* PROBLEM DESCRIPTION: Find the word "compound" in the material below and gather every line that contains it.

= = =

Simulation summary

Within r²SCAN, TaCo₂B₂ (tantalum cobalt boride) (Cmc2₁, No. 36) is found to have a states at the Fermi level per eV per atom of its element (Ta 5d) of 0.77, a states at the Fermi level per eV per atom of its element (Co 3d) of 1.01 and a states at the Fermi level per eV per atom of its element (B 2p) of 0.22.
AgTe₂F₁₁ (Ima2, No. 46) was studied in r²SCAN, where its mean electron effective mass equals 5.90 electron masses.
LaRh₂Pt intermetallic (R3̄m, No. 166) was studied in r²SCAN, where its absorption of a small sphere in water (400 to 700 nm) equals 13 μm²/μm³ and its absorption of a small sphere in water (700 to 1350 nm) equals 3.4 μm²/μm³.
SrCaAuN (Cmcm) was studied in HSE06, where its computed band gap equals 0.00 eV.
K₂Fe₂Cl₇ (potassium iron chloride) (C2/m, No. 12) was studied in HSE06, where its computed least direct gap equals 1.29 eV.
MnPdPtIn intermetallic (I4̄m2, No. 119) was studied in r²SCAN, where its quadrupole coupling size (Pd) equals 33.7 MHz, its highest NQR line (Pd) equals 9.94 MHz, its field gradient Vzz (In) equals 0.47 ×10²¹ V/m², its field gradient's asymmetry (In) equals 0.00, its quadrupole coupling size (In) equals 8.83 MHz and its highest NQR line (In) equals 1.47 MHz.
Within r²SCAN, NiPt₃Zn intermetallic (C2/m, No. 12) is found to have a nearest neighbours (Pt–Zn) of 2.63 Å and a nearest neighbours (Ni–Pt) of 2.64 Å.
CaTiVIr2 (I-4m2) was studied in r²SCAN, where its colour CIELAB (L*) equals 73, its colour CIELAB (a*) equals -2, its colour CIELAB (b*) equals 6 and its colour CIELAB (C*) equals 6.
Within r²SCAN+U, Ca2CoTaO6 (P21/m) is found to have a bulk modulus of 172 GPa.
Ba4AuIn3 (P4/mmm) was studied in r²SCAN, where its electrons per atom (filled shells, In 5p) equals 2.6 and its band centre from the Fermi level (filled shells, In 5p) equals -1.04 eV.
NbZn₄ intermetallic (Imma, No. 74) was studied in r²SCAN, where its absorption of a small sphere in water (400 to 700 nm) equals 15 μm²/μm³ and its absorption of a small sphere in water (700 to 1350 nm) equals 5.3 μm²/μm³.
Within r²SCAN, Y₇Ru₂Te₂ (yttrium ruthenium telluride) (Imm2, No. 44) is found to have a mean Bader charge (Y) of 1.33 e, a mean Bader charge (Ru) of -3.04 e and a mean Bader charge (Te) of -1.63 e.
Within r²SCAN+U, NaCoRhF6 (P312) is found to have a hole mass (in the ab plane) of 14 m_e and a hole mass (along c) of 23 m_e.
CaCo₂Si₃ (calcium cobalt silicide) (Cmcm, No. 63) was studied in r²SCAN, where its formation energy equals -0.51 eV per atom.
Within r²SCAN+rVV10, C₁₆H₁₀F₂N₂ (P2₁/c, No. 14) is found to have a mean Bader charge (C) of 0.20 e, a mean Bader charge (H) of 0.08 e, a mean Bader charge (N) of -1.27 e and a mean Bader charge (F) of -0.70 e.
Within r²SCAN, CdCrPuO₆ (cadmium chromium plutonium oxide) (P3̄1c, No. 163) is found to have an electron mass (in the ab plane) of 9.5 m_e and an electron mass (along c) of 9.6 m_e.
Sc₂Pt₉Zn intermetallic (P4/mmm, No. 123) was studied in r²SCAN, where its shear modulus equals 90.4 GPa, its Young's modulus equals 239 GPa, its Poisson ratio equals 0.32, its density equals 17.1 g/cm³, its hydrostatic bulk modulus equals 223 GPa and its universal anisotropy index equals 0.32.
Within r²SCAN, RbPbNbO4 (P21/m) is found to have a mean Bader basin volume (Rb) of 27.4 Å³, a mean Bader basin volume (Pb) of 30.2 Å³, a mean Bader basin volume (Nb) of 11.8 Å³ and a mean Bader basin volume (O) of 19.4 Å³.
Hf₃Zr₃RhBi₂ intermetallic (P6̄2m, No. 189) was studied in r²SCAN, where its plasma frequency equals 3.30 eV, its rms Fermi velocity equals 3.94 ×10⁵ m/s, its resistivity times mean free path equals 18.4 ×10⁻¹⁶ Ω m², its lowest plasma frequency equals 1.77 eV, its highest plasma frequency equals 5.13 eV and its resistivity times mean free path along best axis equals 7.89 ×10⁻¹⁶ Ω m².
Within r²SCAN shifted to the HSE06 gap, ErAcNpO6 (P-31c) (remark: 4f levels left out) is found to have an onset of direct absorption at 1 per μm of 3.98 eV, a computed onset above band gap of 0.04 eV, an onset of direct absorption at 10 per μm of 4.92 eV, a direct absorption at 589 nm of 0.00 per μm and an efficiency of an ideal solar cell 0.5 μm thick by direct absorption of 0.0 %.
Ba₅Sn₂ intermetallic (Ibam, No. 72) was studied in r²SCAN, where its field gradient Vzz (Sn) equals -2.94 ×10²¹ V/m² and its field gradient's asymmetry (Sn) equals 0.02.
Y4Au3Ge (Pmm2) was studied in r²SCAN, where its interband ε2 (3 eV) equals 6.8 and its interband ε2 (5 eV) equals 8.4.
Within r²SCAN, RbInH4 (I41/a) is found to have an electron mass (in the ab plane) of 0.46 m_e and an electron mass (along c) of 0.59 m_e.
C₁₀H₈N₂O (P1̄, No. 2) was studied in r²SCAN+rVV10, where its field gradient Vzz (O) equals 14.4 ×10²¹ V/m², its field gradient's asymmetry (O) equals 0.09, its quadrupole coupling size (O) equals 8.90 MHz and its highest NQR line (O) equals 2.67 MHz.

= = =

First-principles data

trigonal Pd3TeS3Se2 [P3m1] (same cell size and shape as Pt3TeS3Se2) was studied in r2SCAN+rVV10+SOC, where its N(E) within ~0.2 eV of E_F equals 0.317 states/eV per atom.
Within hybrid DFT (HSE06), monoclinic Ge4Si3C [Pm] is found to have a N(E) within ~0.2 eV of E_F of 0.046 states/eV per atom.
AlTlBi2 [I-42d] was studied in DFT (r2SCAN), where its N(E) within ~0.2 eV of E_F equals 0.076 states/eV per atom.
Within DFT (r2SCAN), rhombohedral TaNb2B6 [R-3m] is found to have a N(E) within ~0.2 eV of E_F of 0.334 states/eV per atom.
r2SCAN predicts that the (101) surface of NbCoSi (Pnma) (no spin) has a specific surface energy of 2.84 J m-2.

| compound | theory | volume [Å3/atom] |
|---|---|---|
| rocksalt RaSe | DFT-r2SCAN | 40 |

= = =

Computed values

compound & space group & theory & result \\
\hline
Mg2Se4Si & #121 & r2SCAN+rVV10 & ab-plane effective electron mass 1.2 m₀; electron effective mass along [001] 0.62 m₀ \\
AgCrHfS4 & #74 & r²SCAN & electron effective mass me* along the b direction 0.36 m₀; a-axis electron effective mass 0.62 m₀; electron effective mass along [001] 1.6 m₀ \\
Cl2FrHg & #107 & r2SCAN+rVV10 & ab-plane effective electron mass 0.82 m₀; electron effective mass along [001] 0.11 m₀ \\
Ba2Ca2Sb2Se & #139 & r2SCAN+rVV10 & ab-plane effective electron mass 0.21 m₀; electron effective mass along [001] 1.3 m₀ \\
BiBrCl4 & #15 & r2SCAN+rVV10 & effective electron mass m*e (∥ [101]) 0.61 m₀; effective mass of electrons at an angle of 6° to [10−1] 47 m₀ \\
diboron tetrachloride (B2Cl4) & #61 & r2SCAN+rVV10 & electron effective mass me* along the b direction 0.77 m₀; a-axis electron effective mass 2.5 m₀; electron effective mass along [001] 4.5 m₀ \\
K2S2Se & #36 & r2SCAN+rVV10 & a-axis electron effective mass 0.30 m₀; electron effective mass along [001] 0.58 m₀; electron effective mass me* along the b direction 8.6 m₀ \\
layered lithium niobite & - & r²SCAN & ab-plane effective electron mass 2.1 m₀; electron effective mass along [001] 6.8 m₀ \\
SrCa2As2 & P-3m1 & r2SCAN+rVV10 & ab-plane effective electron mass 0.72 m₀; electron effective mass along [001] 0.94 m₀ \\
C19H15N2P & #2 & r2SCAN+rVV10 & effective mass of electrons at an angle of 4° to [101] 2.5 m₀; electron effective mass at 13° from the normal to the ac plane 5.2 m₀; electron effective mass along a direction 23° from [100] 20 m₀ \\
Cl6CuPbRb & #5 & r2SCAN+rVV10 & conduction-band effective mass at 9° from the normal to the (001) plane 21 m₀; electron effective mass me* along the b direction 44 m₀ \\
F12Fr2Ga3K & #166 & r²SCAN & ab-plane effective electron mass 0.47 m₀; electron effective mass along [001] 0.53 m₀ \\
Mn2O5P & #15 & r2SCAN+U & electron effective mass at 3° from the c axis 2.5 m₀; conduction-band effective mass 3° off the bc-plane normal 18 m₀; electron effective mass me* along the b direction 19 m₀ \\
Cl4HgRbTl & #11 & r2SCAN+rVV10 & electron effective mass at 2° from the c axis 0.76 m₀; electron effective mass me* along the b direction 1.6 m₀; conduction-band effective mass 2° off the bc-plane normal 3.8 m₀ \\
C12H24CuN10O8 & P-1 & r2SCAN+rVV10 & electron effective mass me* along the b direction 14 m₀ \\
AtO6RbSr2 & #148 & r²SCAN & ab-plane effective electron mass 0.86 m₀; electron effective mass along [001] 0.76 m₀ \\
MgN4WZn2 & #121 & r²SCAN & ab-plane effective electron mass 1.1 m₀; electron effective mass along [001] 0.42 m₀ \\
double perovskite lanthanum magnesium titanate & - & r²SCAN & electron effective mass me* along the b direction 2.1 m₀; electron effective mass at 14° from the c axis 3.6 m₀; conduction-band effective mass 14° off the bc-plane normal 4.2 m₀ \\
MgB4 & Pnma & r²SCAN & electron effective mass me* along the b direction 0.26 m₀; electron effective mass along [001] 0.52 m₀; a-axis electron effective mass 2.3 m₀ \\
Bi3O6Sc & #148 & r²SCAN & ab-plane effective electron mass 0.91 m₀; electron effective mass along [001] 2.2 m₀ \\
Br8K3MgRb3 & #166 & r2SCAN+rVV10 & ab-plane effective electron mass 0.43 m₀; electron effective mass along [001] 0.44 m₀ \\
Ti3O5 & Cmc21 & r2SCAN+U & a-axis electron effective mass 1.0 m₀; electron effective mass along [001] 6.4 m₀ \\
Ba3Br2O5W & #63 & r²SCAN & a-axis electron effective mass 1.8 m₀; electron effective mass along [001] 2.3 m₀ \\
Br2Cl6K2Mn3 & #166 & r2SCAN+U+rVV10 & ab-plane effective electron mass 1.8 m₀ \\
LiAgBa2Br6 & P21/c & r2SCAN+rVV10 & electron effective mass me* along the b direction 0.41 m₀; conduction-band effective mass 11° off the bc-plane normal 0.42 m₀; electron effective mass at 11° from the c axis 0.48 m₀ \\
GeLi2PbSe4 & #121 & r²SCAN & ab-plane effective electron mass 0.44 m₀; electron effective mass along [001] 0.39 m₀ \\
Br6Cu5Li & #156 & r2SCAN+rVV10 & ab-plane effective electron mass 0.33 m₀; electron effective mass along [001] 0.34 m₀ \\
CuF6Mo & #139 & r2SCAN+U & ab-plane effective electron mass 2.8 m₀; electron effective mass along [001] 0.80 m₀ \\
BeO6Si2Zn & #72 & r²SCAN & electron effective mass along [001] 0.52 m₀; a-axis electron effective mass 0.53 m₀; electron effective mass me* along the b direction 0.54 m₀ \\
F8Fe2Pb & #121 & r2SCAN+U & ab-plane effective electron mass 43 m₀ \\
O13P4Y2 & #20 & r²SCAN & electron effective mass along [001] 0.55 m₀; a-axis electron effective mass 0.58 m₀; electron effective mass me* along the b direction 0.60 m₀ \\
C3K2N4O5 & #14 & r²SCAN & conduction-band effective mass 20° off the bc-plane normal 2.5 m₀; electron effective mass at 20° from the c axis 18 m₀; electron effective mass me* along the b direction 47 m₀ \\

= = =

* PROBLEM SOLUTION:
| compound | theory | volume [Å3/atom] |
compound & space group & theory & result \\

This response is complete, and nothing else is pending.